WORK TASK — Could you retype exactly the lines running from the line with "Se -4.902 -9.314 -1.633" to the end of the data, both included, and nothing else?

DATA SHOWN —

────────────────────────────────────────

B -10.358 -0.909 -2.527
Ge -13.34 -10.387 -2.051
Se -10.935 -9.534 -1.749
Se -4.83 -9.434 -1.676
Se -5.934 -3.673 -1.653
Se -8.417 -6.571 -1.604
Se -2.501 -6.492 -1.615
Se -3.528 -0.723 -1.577
Ge -7.362 -9.723 -1.404
Ge -10.979 -6.951 -1.364
Ge -4.978 -6.922 -1.352
Se -12.029 -3.65 -1.445
Ge -6.053 -1.145 -1.378
Ge -2.794 -3.979 -1.339
Ge -11.71 -1.244 -0.771
Ge -8.242 -4.254 -0.612

A periodic cell (BGe32S8Se23, charge -3), relaxed in r2SCAN+rVV10:
64
Lattice="-11.7588 0.0165 -0.0215 3.5389 -2.9523 -10.8487 -3.7098 -11.5476 0.0072" pbc="T T T"
Ge -4.652 -4.698 -9.63
Ge -5.869 -13.48 -9.45
Ge -1.094 -7.694 -9.457
Ge -6.997 -7.601 -9.509
Ge -3.45 -10.586 -9.432
Ge -9.33 -10.533 -9.374
Ge 1.36 -4.806 -9.384
Se -8.366 -13.773 -9.173
Se -2.396 -13.827 -9.236
Se -0.058 -10.98 -9.192
Se -5.956 -10.946 -9.182
Se -3.596 -8.061 -9.203
Se -9.493 -7.969 -9.219
Se -1.197 -5.169 -9.231
Se -7.104 -5.102 -9.19
Ge -11.565 -13.56 -8.99
S -2.952 -10.984 -7.077
S -4.1 -5.148 -7.138
S -8.903 -10.874 -7.042
Se -6.57 -7.983 -7.012
Se -0.666 -8.001 -6.957
S -10.016 -5.093 -7.047
B -7.472 -2.324 -6.957
Se -1.717 -2.254 -6.972
Ge -12.337 -10.574 -6.792
Ge 0.835 -1.859 -6.813
Ge -6.552 -10.528 -6.694
Ge -9.898 -7.459 -6.708
Ge -4.062 -7.513 -6.709
Ge -1.733 -4.802 -6.745
Ge -7.514 -4.412 -6.638
Ge -5.409 -1.899 -6.644
Ge -8.526 -1.484 -5.363
Ge -7.96 -6.816 -4.175
Ge -11.308 -3.98 -4.181
Ge -5.463 -3.886 -4.171
Ge -6.85 -12.625 -4.142
Ge -4.329 -9.772 -4.104
Ge -10.222 -9.742 -4.147
Ge -2.065 -7.011 -4.111
Se -10.048 -12.237 -3.914
Se -5.433 -6.429 -3.859
S -8.955 -3.718 -3.929
Se -4.279 -12.269 -3.77
S -7.852 -9.269 -3.811
Se -11.324 -6.534 -3.827
S -3.093 -3.51 -3.798
S -1.977 -9.371 -3.707
Se -11.848 -3.572 -1.673
Se -6.033 -3.527 -1.679
Se -9.404 -0.704 -1.659
Se -10.743 -9.388 -1.633
Se -4.902 -9.314 -1.633
Se -8.374 -6.433 -1.624
Se -2.504 -6.431 -1.618
Ge -8.569 -3.842 -1.569
Se -3.572 -0.624 -1.603
Ge -7.427 -9.64 -1.445
Ge -5.001 -6.798 -1.36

────────────────────────────────────────

SOLVED PROBLEM —
Se -4.902 -9.314 -1.633
Se -8.374 -6.433 -1.624
Se -2.504 -6.431 -1.618
Ge -8.569 -3.842 -1.569
Se -3.572 -0.624 -1.603
Ge -7.427 -9.64 -1.445
Ge -5.001 -6.798 -1.36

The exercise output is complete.